» **Exercise directions**:
Scan the material for the word "Pnma" and copy each line where it occurs.

» **Supplied material**:
····················

Values estimated by a neural network for real and hypothetical materials (not calculations)

At the ML-r²SCAN+rVV10 and r²SCAN level, monoclinic HgRb$_4$Se$_3$ in Cc shows a highest infrared-active longitudinal optical mode frequency of 196 cm^-1.
According to ML-r²SCAN and r²SCAN+rVV10, monoclinic CeSrBr$_6$ in Cc has a highest infrared-active longitudinal optical mode frequency of 220 cm^-1.
At the ML-r²SCAN+rVV10 and PBEsol+U level, YAs3S6 in P21/m shows a highest infrared-active longitudinal optical mode frequency of 389 cm^-1.
At the ML-r²SCAN and r²SCAN+rVV10 level, triclinic HgGa$_2$In$_2$ZnTe$_4$Se$_4$ in P$\bar{1}$ shows a highest infrared-active longitudinal optical mode frequency of 258 cm^-1.
According to ML-r²SCAN and r²SCAN+rVV10, Sr2SnTe3 in P-3m1 has a highest infrared-active longitudinal optical mode frequency of 161 cm^-1.
According to ML-r²SCAN+rVV10 and r²SCAN, tetragonal ordered AlAs$_{0.5}$P$_{0.5}$ in P$\bar{4}$m2 has a highest infrared-active longitudinal optical mode frequency of 465 cm^-1.
According to ML-r²SCAN and HSE06, monoclinic Ba$_2$GdBi$_2$O$_6$Cl in P2$_1$/m has a highest infrared-active longitudinal optical mode frequency of 650 cm^-1.
At the ML-r²SCAN level, monoclinic AlNbO$_4$ (aluminum orthoniobate) in P2$_1$/c shows a highest infrared-active longitudinal optical mode frequency of 859 cm^-1.
At the ML-r²SCAN+rVV10 and r²SCAN level, rhombohedral ordered ZnSe$_{0.25}$Te$_{0.75}$ in R3m shows a highest infrared-active longitudinal optical mode frequency of 227 cm^-1.
According to ML-r²SCAN, BaBeCl4 in Pnma has a highest infrared-active longitudinal optical mode frequency of 644 cm^-1.
At the ML-r²SCAN level, orthorhombic GaSrON in Pca2$_1$ shows a highest infrared-active longitudinal optical mode frequency of 736 cm^-1.
According to ML-r²SCAN and HSE06, trigonal MoSrTeO$_6$ in P$\bar{3}$1c has a highest infrared-active longitudinal optical mode frequency of 734 cm^-1.
According to ML-r²SCAN+U and HSE06, orthorhombic CoFe$_2$CrY$_2$O$_9$ in Imma has a highest infrared-active longitudinal optical mode frequency of 741 cm^-1.
At the ML-r²SCAN and HSE06 level, monoclinic Ga$_2$Si$_2$O$_7$ in P2$_1$/c shows a highest infrared-active longitudinal optical mode frequency of 1205 cm^-1.
At the ML-r²SCAN+rVV10 and r²SCAN level, trigonal Sc$_2$Sn$_2$Te$_5$ in P$\bar{3}$m1 shows a highest infrared-active longitudinal optical mode frequency of 246 cm^-1.
At the ML-r²SCAN level, orthorhombic Be$_4$LiP$_3$ in Cmcm shows a highest infrared-active longitudinal optical mode frequency of 653 cm^-1.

ML estimates.

I-42d AgAlS2(101) on Pnma Sb2Se3(100) was studied in ML-r2SCAN+rVV10 (remark: this method failed a lab check), where its ideal work of separation (W_sep) equals 0.36 J/m^2.
Within ML-r2SCAN+rVV10, Ti2AlC(0001) [P63/mmc] covered by Co(10-11) [P63/mmc] (remark: this method failed a lab check) is found to have an ideal work of separation (W_sep) of 4.91 J/m^2.
Within ML-r2SCAN+rVV10, CuBSe2(110) [I-42d] covered by SnS2(0001) [P-3m1] (remark: this method failed a lab check) is found to have an ideal work of separation (W_sep) of 0.22 J/m^2.
Within ML-r2SCAN+rVV10, SnO2(100) [P42/mnm] covered by Yb(110) [Fm-3m], coincidence cell 3 (remark: this method failed a lab check) is found to have an ideal work of separation (W_sep) of 4.59 J/m^2.
Within ML-r2SCAN+rVV10, SrO(100) [Fm-3m] covered by K2PtS2(011) [Immm] (remark: this method failed a lab check) is found to have an ideal work of separation (W_sep) of 0.43 J/m^2.
Within ML-r2SCAN+rVV10, Pd(111) [Fm-3m] covered by Rh(110) [Fm-3m] (remark: this method failed a lab check) is found to have an ideal work of separation (W_sep) of 4.36 J/m^2.
Within ML-r2SCAN+rVV10, Co(0001) [P63/mmc] covered by NbN(10-10) [P-6m2] (remark: this method failed a lab check) is found to have an ideal work of separation (W_sep) of 3.05 J/m^2.
Fm-3m CaS(100) on I4/mcm CuAl2(101), fit 2 was studied in ML-r2SCAN+rVV10 (remark: this method failed a lab check), where its ideal work of separation (W_sep) equals 0.76 J/m^2.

····················

» **Exercise answer**:
According to ML-r²SCAN, BaBeCl4 in Pnma has a highest infrared-active longitudinal optical mode frequency of 644 cm^-1.
I-42d AgAlS2(101) on Pnma Sb2Se3(100) was studied in ML-r2SCAN+rVV10 (remark: this method failed a lab check), where its ideal work of separation (W_sep) equals 0.36 J/m^2.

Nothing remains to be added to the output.